▸ About this exercise
Leave every entry as it is and write the data out in full.

(Saved data entries)
========

  largest force 81.1 meV/Å
point 4
DAV:  11    -0.473117200166E+03   -0.31971E-06   -0.12837E-05  4216   0.223E-02
   1 F= -.47311720E+03 E0= -.47311720E+03  d E =-.205932E-27
  in kB      -4.21704    -4.22317    -4.28827    -0.41806    -0.61374    -3.45930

========

▸ Result
  largest force 81.1 meV/Å
point 4
DAV:  11    -0.473117200166E+03   -0.31971E-06   -0.12837E-05  4216   0.223E-02
   1 F= -.47311720E+03 E0= -.47311720E+03  d E =-.205932E-27
  in kB      -4.21704    -4.22317    -4.28827    -0.41806    -0.61374    -3.45930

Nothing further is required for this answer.